◆ **Work to be completed**
Copy verbatim the block of lines in the entries below whose first line contains "O-terminated diamond(110) contacted" and whose last line contains "Si(001) contacted by VIr₃". Leave out all other lines.

***

Pt2Si on SiGe(001) by ML-r2SCAN meta-GGA => specific interfacial energy 0.57 J m-2
Ge(001) contacted by PtSn by ML-r2SCAN meta-GGA => specific interfacial energy 0.69 J m-2
O-terminated diamond(110) contacted by PtAl₂ by ML-r2SCAN meta-GGA => specific interfacial energy -2.99 J m-2
diamond(001) contacted by W by ML-r2SCAN meta-GGA => specific interfacial energy 4.42 J m-2
BP(110) contacted by CoAl by ML-r2SCAN meta-GGA => specific interfacial energy 2.10 J m-2
Ga₂AsSb(001) contacted by Ag by ML-r2SCAN meta-GGA => specific interfacial energy 0.68 J m-2
CdSe(0001̄) contacted by Au₃In by ML-r2SCAN meta-GGA => specific interfacial energy 0.30 J m-2
Si(001) contacted by Ti₅Sn₃ by ML-r2SCAN meta-GGA => specific interfacial energy 0.17 J m-2
GaN(0001̄) contacted by Li by ML-r2SCAN meta-GGA => specific interfacial energy 0.09 J m-2
GaP(110) contacted by Mo₂C by ML-r2SCAN meta-GGA => specific interfacial energy 1.51 J m-2
TaV2 on SiGe(001) by ML-r2SCAN meta-GGA => specific interfacial energy 0.25 J m-2
O-terminated diamond(111) contacted by Ga by ML-r2SCAN meta-GGA => specific interfacial energy -3.98 J m-2
Tb on 4H-SiC(0001) by ML-r2SCAN meta-GGA => specific interfacial energy 0.70 J m-2
CdTe(001) contacted by IrSn₂ by ML-r2SCAN meta-GGA => specific interfacial energy 0.80 J m-2
Ge(001) contacted by Y₅Sn₃ by ML-r2SCAN meta-GGA => specific interfacial energy -0.48 J m-2
α-Ga₂O₃(112̄0) contacted by Nb₆C₅ by ML-r2SCAN meta-GGA => specific interfacial energy -0.51 J m-2
Rh2Ge on GaP(001) by ML-r2SCAN meta-GGA => specific interfacial energy 0.64 J m-2
Zr on In2AsP(001) by ML-r2SCAN meta-GGA => specific interfacial energy -1.96 J m-2
Si(001) contacted by VIr₃ by ML-r2SCAN meta-GGA => specific interfacial energy -0.12 J m-2
AlSb(110) contacted by NbCr₂ by ML-r2SCAN meta-GGA => specific interfacial energy 0.87 J m-2
Si(111) contacted by MnNi₃, with Ti segregation by ML-r2SCAN meta-GGA => specific interfacial energy -0.16 J m-2
β-Ga₂O₃(100) contacted by RuB₂ by ML-r2SCAN meta-GGA => specific interfacial energy 1.33 J m-2
AlN(101̄0) contacted by LuSi by ML-r2SCAN meta-GGA => specific interfacial energy 1.85 J m-2
Si(110) contacted by MoB, with Pd segregation by ML-r2SCAN meta-GGA => specific interfacial energy 1.05 J m-2
NiSb2 on Ge(111) by ML-r2SCAN meta-GGA => specific interfacial energy 0.66 J m-2
HfPd3 on ZnS(001) by ML-r2SCAN meta-GGA => specific interfacial energy 1.13 J m-2
InGaAs₂(001) contacted by YTe by ML-r2SCAN meta-GGA => specific interfacial energy -0.35 J m-2
AlN(0001) contacted by LaPb₃ by ML-r2SCAN meta-GGA => specific interfacial energy 1.30 J m-2
ZnO(0001) contacted by Rh₂Si by ML-r2SCAN meta-GGA => specific interfacial energy 1.02 J m-2
Si(110) contacted by ZrNi by ML-r2SCAN meta-GGA => specific interfacial energy -0.32 J m-2
ZnO(0001̄) contacted by VSi₂ by ML-r2SCAN meta-GGA => specific interfacial energy 0.11 J m-2
GaN(0001̄) contacted by Nb₃Ir by ML-r2SCAN meta-GGA => specific interfacial energy 1.11 J m-2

***

◆ **Task answer**
O-terminated diamond(110) contacted by PtAl₂ by ML-r2SCAN meta-GGA => specific interfacial energy -2.99 J m-2
diamond(001) contacted by W by ML-r2SCAN meta-GGA => specific interfacial energy 4.42 J m-2
BP(110) contacted by CoAl by ML-r2SCAN meta-GGA => specific interfacial energy 2.10 J m-2
Ga₂AsSb(001) contacted by Ag by ML-r2SCAN meta-GGA => specific interfacial energy 0.68 J m-2
CdSe(0001̄) contacted by Au₃In by ML-r2SCAN meta-GGA => specific interfacial energy 0.30 J m-2
Si(001) contacted by Ti₅Sn₃ by ML-r2SCAN meta-GGA => specific interfacial energy 0.17 J m-2
GaN(0001̄) contacted by Li by ML-r2SCAN meta-GGA => specific interfacial energy 0.09 J m-2
GaP(110) contacted by Mo₂C by ML-r2SCAN meta-GGA => specific interfacial energy 1.51 J m-2
TaV2 on SiGe(001) by ML-r2SCAN meta-GGA => specific interfacial energy 0.25 J m-2
O-terminated diamond(111) contacted by Ga by ML-r2SCAN meta-GGA => specific interfacial energy -3.98 J m-2
Tb on 4H-SiC(0001) by ML-r2SCAN meta-GGA => specific interfacial energy 0.70 J m-2
CdTe(001) contacted by IrSn₂ by ML-r2SCAN meta-GGA => specific interfacial energy 0.80 J m-2
Ge(001) contacted by Y₅Sn₃ by ML-r2SCAN meta-GGA => specific interfacial energy -0.48 J m-2
α-Ga₂O₃(112̄0) contacted by Nb₆C₅ by ML-r2SCAN meta-GGA => specific interfacial energy -0.51 J m-2
Rh2Ge on GaP(001) by ML-r2SCAN meta-GGA => specific interfacial energy 0.64 J m-2
Zr on In2AsP(001) by ML-r2SCAN meta-GGA => specific interfacial energy -1.96 J m-2
Si(001) contacted by VIr₃ by ML-r2SCAN meta-GGA => specific interfacial energy -0.12 J m-2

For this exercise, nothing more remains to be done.